* **Task**:
Read through the listing below, and copy every line where the string "interface" appears.
+++ Record set
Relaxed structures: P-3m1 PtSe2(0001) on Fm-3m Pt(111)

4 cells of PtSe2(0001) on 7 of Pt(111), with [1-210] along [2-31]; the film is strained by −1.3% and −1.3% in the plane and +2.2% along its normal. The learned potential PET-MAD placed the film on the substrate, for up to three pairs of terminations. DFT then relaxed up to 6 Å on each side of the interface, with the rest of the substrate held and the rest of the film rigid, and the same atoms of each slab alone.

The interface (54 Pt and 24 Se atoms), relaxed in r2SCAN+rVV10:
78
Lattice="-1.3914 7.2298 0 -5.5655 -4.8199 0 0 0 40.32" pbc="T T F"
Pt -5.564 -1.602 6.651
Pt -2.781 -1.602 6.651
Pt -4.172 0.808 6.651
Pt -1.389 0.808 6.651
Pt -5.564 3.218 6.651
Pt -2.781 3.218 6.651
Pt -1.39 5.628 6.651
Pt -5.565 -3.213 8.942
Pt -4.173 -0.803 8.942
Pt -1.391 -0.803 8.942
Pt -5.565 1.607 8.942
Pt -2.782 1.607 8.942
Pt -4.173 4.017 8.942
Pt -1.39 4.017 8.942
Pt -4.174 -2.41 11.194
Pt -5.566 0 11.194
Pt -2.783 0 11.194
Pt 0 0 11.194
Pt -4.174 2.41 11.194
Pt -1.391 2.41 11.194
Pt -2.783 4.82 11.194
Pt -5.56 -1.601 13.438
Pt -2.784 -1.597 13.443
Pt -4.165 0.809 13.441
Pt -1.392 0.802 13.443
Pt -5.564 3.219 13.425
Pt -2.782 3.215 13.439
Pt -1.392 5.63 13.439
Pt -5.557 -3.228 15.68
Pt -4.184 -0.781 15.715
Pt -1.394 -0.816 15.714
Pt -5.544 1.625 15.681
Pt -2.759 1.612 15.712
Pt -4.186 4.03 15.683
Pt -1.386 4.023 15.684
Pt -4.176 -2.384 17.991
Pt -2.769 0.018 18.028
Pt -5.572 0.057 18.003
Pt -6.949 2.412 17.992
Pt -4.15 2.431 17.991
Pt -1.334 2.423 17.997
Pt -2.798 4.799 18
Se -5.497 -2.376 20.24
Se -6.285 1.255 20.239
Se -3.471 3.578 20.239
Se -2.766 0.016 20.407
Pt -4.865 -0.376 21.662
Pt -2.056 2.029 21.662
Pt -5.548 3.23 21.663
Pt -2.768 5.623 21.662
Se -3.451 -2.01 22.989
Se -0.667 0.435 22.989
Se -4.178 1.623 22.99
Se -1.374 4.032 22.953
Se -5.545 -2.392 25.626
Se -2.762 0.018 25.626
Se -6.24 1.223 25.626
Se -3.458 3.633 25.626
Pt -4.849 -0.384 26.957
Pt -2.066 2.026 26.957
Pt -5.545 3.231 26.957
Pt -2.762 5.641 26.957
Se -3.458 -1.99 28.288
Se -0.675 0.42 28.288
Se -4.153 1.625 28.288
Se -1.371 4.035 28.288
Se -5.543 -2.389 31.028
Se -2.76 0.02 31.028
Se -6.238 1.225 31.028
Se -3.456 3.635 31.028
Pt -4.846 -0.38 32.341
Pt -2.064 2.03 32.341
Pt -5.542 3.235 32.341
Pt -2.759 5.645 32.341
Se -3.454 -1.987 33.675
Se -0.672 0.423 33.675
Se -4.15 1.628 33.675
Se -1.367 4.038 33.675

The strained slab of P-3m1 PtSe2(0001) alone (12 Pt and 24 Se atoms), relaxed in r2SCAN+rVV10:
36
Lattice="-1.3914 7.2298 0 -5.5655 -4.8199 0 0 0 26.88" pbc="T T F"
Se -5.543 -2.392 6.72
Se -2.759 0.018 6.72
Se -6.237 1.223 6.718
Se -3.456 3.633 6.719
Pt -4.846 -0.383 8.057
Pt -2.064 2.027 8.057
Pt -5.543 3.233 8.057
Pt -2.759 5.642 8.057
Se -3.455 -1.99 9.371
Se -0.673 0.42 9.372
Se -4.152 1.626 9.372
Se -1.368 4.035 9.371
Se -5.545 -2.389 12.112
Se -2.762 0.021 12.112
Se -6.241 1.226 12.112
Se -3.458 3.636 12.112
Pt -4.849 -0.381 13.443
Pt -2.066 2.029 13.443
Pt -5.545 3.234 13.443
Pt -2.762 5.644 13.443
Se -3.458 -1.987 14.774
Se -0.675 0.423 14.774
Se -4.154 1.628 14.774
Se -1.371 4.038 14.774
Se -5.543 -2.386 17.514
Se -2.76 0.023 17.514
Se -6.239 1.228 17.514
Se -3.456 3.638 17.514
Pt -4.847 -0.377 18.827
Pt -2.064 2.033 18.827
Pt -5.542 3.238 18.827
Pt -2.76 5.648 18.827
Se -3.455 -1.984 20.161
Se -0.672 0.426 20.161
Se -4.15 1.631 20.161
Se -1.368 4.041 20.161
++++++
* **Task answer**:
4 cells of PtSe2(0001) on 7 of Pt(111), with [1-210] along [2-31]; the film is strained by −1.3% and −1.3% in the plane and +2.2% along its normal. The learned potential PET-MAD placed the film on the substrate, for up to three pairs of terminations. DFT then relaxed up to 6 Å on each side of the interface, with the rest of the substrate held and the rest of the film rigid, and the same atoms of each slab alone.
The interface (54 Pt and 24 Se atoms), relaxed in r2SCAN+rVV10:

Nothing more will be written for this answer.